### YOUR INSTRUCTIONS
Look through the entries for the string "band", and copy each line that holds it.

[Collection entries]
-.-.-
Learned estimates of DFT results for materials that may not exist (not first-principles results).

| formula | space group | case | theory | remark | result |
|---|---|---|---|---|---|
| Ti | P6₃/mmc, #194 | dilute Ag impurity | ML-r²SCAN | - | heat of solution with respect to the pure elemental solute 0.4 eV |
| LaRu3B2 | P6/mmm | - | ML-r²SCAN | - | average linear thermal expansion coefficient at 300 K 9 10⁻⁶/K |
| Ni13Ir2O16 | R-3m | - | ML-r2SCAN+U | - | estimated band gap 1.8 eV |
| AgCrO₄ | P2₁/c, #14 | - | ML-r²SCAN | - | bulk elastic modulus 37 GPa |
| RbNa₂YSi₆O₁₅ | Imma, #74 | sodium on the rubidium site (Na_Rb), in the growth that favours it most | ML-r2SCAN with HSE06 band edges | further charges may be stable | formation energy with the Fermi level at midgap 0.3 eV |
| GaAs/Zn0.875Cd0.125Se on GaAs(001) | - | - | ML-HSE06 + spin-orbit coupling | this method failed a lab check | valence-band edge of GaAs above that of Zn₀.₈₇₅Cd₀.₁₂₅Se 0.8 eV |
| rocksalt-derived Mg₂NbN₃ | C2/m, #12 | - | ML-r²SCAN | - | ion-clamped dielectric constant 8 |
| NbPd₄Pt | C2/m, #12 | - | ML-r²SCAN | - | estimated band gap 0.0 eV |
| La₂W₄O₁₅ | P-1, #2 | - | ML-r²SCAN | - | bulk elastic modulus 70 GPa |
| KNa₄FeO₄ | Cm, #8 | - | ML-r2SCAN+U | - | rigidity modulus 24 GPa |
| ZnGa₂O₄(100) [Fd-3m] on SrGeTeO₆(11-20) [P312] | - | - | ML-r2SCAN+rVV10 | this method failed a lab check | W_sep 2.5 J/m² |
| DyOF | P4/nmm | (110) surface | ML-r²SCAN | 4f levels left out | IP 5.7 eV |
-.-.-
### THE COMPLETED TASK
| Ni13Ir2O16 | R-3m | - | ML-r2SCAN+U | - | estimated band gap 1.8 eV |
| RbNa₂YSi₆O₁₅ | Imma, #74 | sodium on the rubidium site (Na_Rb), in the growth that favours it most | ML-r2SCAN with HSE06 band edges | further charges may be stable | formation energy with the Fermi level at midgap 0.3 eV |
| GaAs/Zn0.875Cd0.125Se on GaAs(001) | - | - | ML-HSE06 + spin-orbit coupling | this method failed a lab check | valence-band edge of GaAs above that of Zn₀.₈₇₅Cd₀.₁₂₅Se 0.8 eV |
| NbPd₄Pt | C2/m, #12 | - | ML-r²SCAN | - | estimated band gap 0.0 eV |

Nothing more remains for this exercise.